Your task |
Every line in the records below between the one holding "B 2.332 3.994 -6.471" and the one holding "O -3.481 1.231 -7.246", inclusive, is to be set down exactly; all other lines are to be left out.

Data shown |
Relaxed point defects in B4CO4 (I-4)

Each is one defect in a periodic cell, named by the atoms that it adds and removes. Nearby atoms may have rearranged, and its site needn't be the most stable one. Unless it was free, the lattice is the bulk crystal's, which may come from another functional.

N in place of one O atom (B44C11NO43, charge -1), loosely relaxed in r2SCAN:
99
Lattice="-8.5508 2.8503 1.8449 2.8503 8.5508 -1.8449 0 -5.7006 -7.3795" pbc="T T T"
B 1.726 2.28 -8.304
O -1.236 2.215 -7.526
O 1.192 3.459 -7.534
C 0.002 0 -7.378
O -2.21 -1.237 -7.236
O -3.479 1.233 -7.241
O -2.218 4.465 -7.236
B -3.431 -1.736 -6.455
B -1.109 -0.59 -6.452
B -4.577 0.584 -6.462
B 1.123 0.588 -6.462
B -2.262 1.736 -6.459
B 2.332 3.994 -6.471
B -1.119 5.116 -6.461
B -2.262 -3.983 -6.448
B -3.447 3.969 -6.443
O -4.069 -0.63 -5.685
O -7.305 0.644 -5.684
O -1.613 0.637 -5.68
O -4.086 5.037 -5.672
O 1.6 5.075 -5.662
C -2.849 -2.855 -5.536
C -2.845 2.846 -5.536
O -6.313 -1.612 -5.415
O -0.641 -1.601 -5.382
O -5.057 1.622 -5.398
O 0.636 1.618 -5.39
O -6.336 4.084 -5.393
O -0.638 4.084 -5.393
B -1.731 -2.276 -4.61
B -7.487 -2.182 -4.583
B -5.128 -1.113 -4.616
B 0.589 -1.115 -4.6
B -6.281 1.117 -4.611
B -0.58 1.119 -4.61
B -3.96 2.265 -4.614
B -1.733 3.438 -4.617
B -5.1 4.594 -4.621
B 0.593 4.593 -4.621
B -0.592 6.817 -4.61
O -4.469 -2.216 -3.836
O -6.931 2.219 -3.835
O -1.23 2.219 -3.834
O -4.464 3.473 -3.827
O 1.236 3.485 -3.833
C -5.686 0.01 -3.695
C -0.001 0.006 -3.686
C -5.694 5.694 -3.683
C -0.005 5.698 -3.691
N -7.936 -1.207 -3.574
O 2.211 6.933 -3.551
O -2.223 -1.228 -3.544
O -3.475 1.232 -3.547
O -2.216 4.462 -3.544
O -3.464 6.914 -3.522
B -6.858 -0.586 -2.836
B -1.119 -0.586 -2.769
B -4.583 0.58 -2.771
B -2.263 1.732 -2.766
B -3.439 3.958 -2.764
B -6.808 5.119 -2.774
B -1.116 5.114 -2.768
B -4.569 6.283 -2.78
B 1.111 6.287 -2.772
B -2.284 7.428 -2.764
O -4.084 -0.636 -1.986
O -1.619 0.634 -1.99
O -7.308 0.658 -1.978
O -4.08 5.055 -1.98
O 1.617 5.068 -1.992
O -1.615 6.328 -1.982
C -2.848 2.846 -1.844
C -2.853 8.554 -1.846
O -5.062 1.617 -1.703
O 0.637 1.622 -1.699
O -6.335 4.08 -1.696
O -0.631 4.08 -1.7
O -5.066 7.319 -1.702
O 0.627 7.309 -1.71
B -6.296 1.113 -0.931
B -0.58 1.114 -0.914
B -3.966 2.259 -0.924
B -7.436 3.438 -0.916
B -1.732 3.427 -0.922
B -5.113 4.583 -0.922
B 0.592 4.584 -0.919
B -6.282 6.816 -0.926
B -0.586 6.812 -0.924
B -3.97 7.972 -0.928
B -1.742 9.139 -0.926
B -5.117 10.291 -0.915
O -6.934 2.221 -0.139
O -1.239 2.211 -0.148
O -4.464 3.482 -0.143
O -4.472 9.181 -0.146
C -0.002 -0.003 -0.004
C -5.695 5.703 -0.004
O -3.493 1.234 0.139
B -6.8 5.11 0.928

N in place of one O atom (B44C11NO43, charge +1), loosely relaxed in r2SCAN:
99
Lattice="-8.5508 2.8503 1.8449 2.8503 8.5508 -1.8449 0 -5.7006 -7.3795" pbc="T T T"
B 1.719 2.264 -8.317
O -1.224 2.217 -7.517
O 1.158 3.486 -7.538
C 0.015 0.001 -7.375
O -2.209 4.464 -7.251
O -2.214 -1.22 -7.243
O -3.481 1.231 -7.246
B -2.301 -3.941 -6.486
B -3.449 -1.71 -6.463
B -1.105 -0.594 -6.464
B -4.585 0.593 -6.457
B 1.149 0.563 -6.47
B -2.26 1.731 -6.466
B -3.417 3.93 -6.495
B 2.086 4.038 -6.524
B -1.135 5.135 -6.472
B -4.588 6.241 -6.435
O -4.094 -0.62 -5.679
O -7.325 0.629 -5.677
O -1.611 0.628 -5.679
O -4.045 4.998 -5.749
O 1.546 5.084 -5.676
C -2.87 -2.828 -5.549
C -2.851 2.835 -5.545
O -6.353 -1.609 -5.382
O -0.632 -1.629 -5.389
O -5.077 1.618 -5.393
O 0.645 1.654 -5.389
O -6.326 4.103 -5.385
O -0.651 4.091 -5.396
N -5.053 7.049 -5.143
B -5.046 4.585 -4.698
B -1.768 -2.225 -4.622
B -5.135 -1.111 -4.605
B 0.583 -1.125 -4.598
B -6.292 1.111 -4.603
B -0.649 1.098 -4.606
B -3.973 2.259 -4.624
B -1.75 3.442 -4.623
B 0.541 4.614 -4.638
B -0.597 6.831 -4.612
B 1.519 2.221 -4.449
C -5.425 5.938 -3.984
O 1.271 3.486 -3.89
O -4.48 -2.209 -3.833
O -6.93 2.221 -3.824
O -1.242 2.219 -3.836
O -4.48 3.514 -3.849
C -5.72 -0.001 -3.678
C -0.013 0.004 -3.694
C -0.01 5.706 -3.691
O -2.23 -1.217 -3.556
O -3.497 1.248 -3.553
O -2.224 4.478 -3.553
O 2.208 6.937 -3.559
O -3.378 6.967 -3.495
B -1.131 -0.58 -2.767
B -4.593 0.596 -2.769
B -2.282 1.743 -2.761
B -3.44 3.98 -2.787
B -1.12 5.126 -2.765
B -4.505 6.344 -2.778
B 1.111 6.291 -2.778
B -6.798 -0.608 -2.707
B -2.208 7.47 -2.74
O -4.056 -0.607 -1.984
O -7.316 0.642 -1.958
O -1.627 0.642 -1.988
O -4.121 5.09 -2.028
O 1.621 5.065 -2.006
O -1.596 6.345 -1.97
C -2.86 2.87 -1.853
C 2.839 8.547 -1.845
C -2.828 8.573 -1.835
O -5.076 1.638 -1.711
O 0.63 1.615 -1.71
O -6.351 4.127 -1.747
O -0.632 4.088 -1.708
O -5.052 7.327 -1.721
O 0.635 7.313 -1.705
B -6.278 1.128 -0.918
B -0.599 1.117 -0.917
B -3.978 2.284 -0.938
B -7.47 3.418 -0.899
B -1.739 3.448 -0.931
B -5.1 4.622 -0.931
B 0.585 4.579 -0.922
B -6.242 6.846 -0.904
B -0.579 6.814 -0.913
B -3.947 7.975 -0.932
B -1.726 9.152 -0.921
B -5.128 10.283 -0.923
O -4.481 3.514 -0.167
O -4.469 9.171 -0.167
O -6.934 2.235 -0.144
O -1.241 2.225 -0.145
C -5.703 5.71 -0.003
O -3.493 1.258 0.125
B -6.819 5.11 0.929

N in place of one O atom (B44C11NO43, atomic moments summing to 0.7 μB), loosely relaxed in r2SCAN:
99
Lattice="-8.5508 2.8503 1.8449 2.8503 8.5508 -1.8449 0 -5.7006 -7.3795" pbc="T T T"
B 1.731 2.267 -8.304
O -1.23 2.211 -7.526
O 1.194 3.476 -7.53
C 0.005 -0.002 -7.379
O -2.208 -1.231 -7.235
O -3.482 1.23 -7.239
O -2.217 4.469 -7.237
B -2.282 -3.965 -6.464
B -3.435 -1.731 -6.459
B -1.107 -0.588 -6.455
B -4.583 0.586 -6.46
B 1.12 0.581 -6.457
B -2.262 1.734 -6.46
B -3.435 3.953 -6.463
B 2.225 4.003 -6.49
B -1.122 5.12 -6.457
O -4.079 -0.63 -5.681
O -7.317 0.634 -5.678
O -1.613 0.634 -5.68
O -4.079 5.036 -5.686
O 1.586 5.069 -5.671
C -2.857 -2.847 -5.536
C -2.848 2.845 -5.536
O -6.33 -1.617 -5.402
O -0.629 -1.628 -5.384
O -5.062 1.619 -5.392
O 0.639 1.627 -5.395
O -6.336 4.082 -5.391
O -0.642 4.086 -5.39
B -7.446 -2.271 -4.603
B -1.747 -2.257 -4.61
B -5.126 -1.112 -4.617
B 0.591 -1.112 -4.603
B -6.281 1.116 -4.612
B -0.585 1.118 -4.613
B -3.96 2.261 -4.613
B -1.737 3.434 -4.614
B -5.101 4.577 -4.625
B 0.574 4.592 -4.613
B -0.59 6.819 -4.613
O -4.475 -2.211 -3.834
O -6.928 2.216 -3.831
O -1.228 2.218 -3.833
O -4.468 3.481 -3.832
O 1.236 3.485 -3.845
C -5.699 0.006 -3.688
C 0.001 0.006 -3.691
C -5.67 5.71 -3.709
C -0.005 5.703 -3.69
O 2.212 6.931 -3.556
N -7.914 -1.299 -3.492
O -2.22 -1.225 -3.549
O -3.484 1.232 -3.546
O -2.215 4.47 -3.546
O -3.463 6.931 -3.53
B -6.81 -0.581 -2.754
B -1.117 -0.581 -2.77
B -4.585 0.588 -2.765
B -2.265 1.738 -2.769
B -3.431 3.964 -2.769
B -6.822 5.13 -2.777
B -1.115 5.119 -2.765
B -4.57 6.289 -2.767
B 1.114 6.284 -2.772
B -2.258 7.442 -2.763
O -4.076 -0.63 -1.987
O -1.618 0.639 -1.991
O -7.31 0.652 -1.972
O -4.079 5.065 -1.991
O 1.623 5.063 -1.994
O -1.616 6.337 -1.983
C -2.847 2.852 -1.844
C -2.844 8.556 -1.844
O -5.06 1.623 -1.701
O 0.638 1.621 -1.705
O -6.333 4.092 -1.712
O -0.634 4.081 -1.701
O -5.056 7.319 -1.706
O 0.638 7.315 -1.706
B -6.283 1.121 -0.922
B -0.582 1.113 -0.924
B -3.964 2.27 -0.924
B -7.436 3.438 -0.923
B -1.733 3.434 -0.921
B -5.115 4.591 -0.927
B 0.588 4.586 -0.925
B -6.28 6.817 -0.928
B -0.581 6.811 -0.924
B -3.96 7.971 -0.924
B -1.737 9.138 -0.919
B -5.12 10.286 -0.927
O -6.929 2.221 -0.141
O -1.229 2.212 -0.14
O -4.468 3.491 -0.148
O -4.472 9.182 -0.15
C -0.004 -0.005 -0.007
C -5.698 5.704 -0.004
O -3.492 1.234 0.139
B -6.808 5.112 0.922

Exercise answer |
B 2.332 3.994 -6.471
B -1.119 5.116 -6.461
B -2.262 -3.983 -6.448
B -3.447 3.969 -6.443
O -4.069 -0.63 -5.685
O -7.305 0.644 -5.684
O -1.613 0.637 -5.68
O -4.086 5.037 -5.672
O 1.6 5.075 -5.662
C -2.849 -2.855 -5.536
C -2.845 2.846 -5.536
O -6.313 -1.612 -5.415
O -0.641 -1.601 -5.382
O -5.057 1.622 -5.398
O 0.636 1.618 -5.39
O -6.336 4.084 -5.393
O -0.638 4.084 -5.393
B -1.731 -2.276 -4.61
B -7.487 -2.182 -4.583
B -5.128 -1.113 -4.616
B 0.589 -1.115 -4.6
B -6.281 1.117 -4.611
B -0.58 1.119 -4.61
B -3.96 2.265 -4.614
B -1.733 3.438 -4.617
B -5.1 4.594 -4.621
B 0.593 4.593 -4.621
B -0.592 6.817 -4.61
O -4.469 -2.216 -3.836
O -6.931 2.219 -3.835
O -1.23 2.219 -3.834
O -4.464 3.473 -3.827
O 1.236 3.485 -3.833
C -5.686 0.01 -3.695
C -0.001 0.006 -3.686
C -5.694 5.694 -3.683
C -0.005 5.698 -3.691
N -7.936 -1.207 -3.574
O 2.211 6.933 -3.551
O -2.223 -1.228 -3.544
O -3.475 1.232 -3.547
O -2.216 4.462 -3.544
O -3.464 6.914 -3.522
B -6.858 -0.586 -2.836
B -1.119 -0.586 -2.769
B -4.583 0.58 -2.771
B -2.263 1.732 -2.766
B -3.439 3.958 -2.764
B -6.808 5.119 -2.774
B -1.116 5.114 -2.768
B -4.569 6.283 -2.78
B 1.111 6.287 -2.772
B -2.284 7.428 -2.764
O -4.084 -0.636 -1.986
O -1.619 0.634 -1.99
O -7.308 0.658 -1.978
O -4.08 5.055 -1.98
O 1.617 5.068 -1.992
O -1.615 6.328 -1.982
C -2.848 2.846 -1.844
C -2.853 8.554 -1.846
O -5.062 1.617 -1.703
O 0.637 1.622 -1.699
O -6.335 4.08 -1.696
O -0.631 4.08 -1.7
O -5.066 7.319 -1.702
O 0.627 7.309 -1.71
B -6.296 1.113 -0.931
B -0.58 1.114 -0.914
B -3.966 2.259 -0.924
B -7.436 3.438 -0.916
B -1.732 3.427 -0.922
B -5.113 4.583 -0.922
B 0.592 4.584 -0.919
B -6.282 6.816 -0.926
B -0.586 6.812 -0.924
B -3.97 7.972 -0.928
B -1.742 9.139 -0.926
B -5.117 10.291 -0.915
O -6.934 2.221 -0.139
O -1.239 2.211 -0.148
O -4.464 3.482 -0.143
O -4.472 9.181 -0.146
C -0.002 -0.003 -0.004
C -5.695 5.703 -0.004
O -3.493 1.234 0.139
B -6.8 5.11 0.928

N in place of one O atom (B44C11NO43, charge +1), loosely relaxed in r2SCAN:
99
Lattice="-8.5508 2.8503 1.8449 2.8503 8.5508 -1.8449 0 -5.7006 -7.3795" pbc="T T T"
B 1.719 2.264 -8.317
O -1.224 2.217 -7.517
O 1.158 3.486 -7.538
C 0.015 0.001 -7.375
O -2.209 4.464 -7.251
O -2.214 -1.22 -7.243
O -3.481 1.231 -7.246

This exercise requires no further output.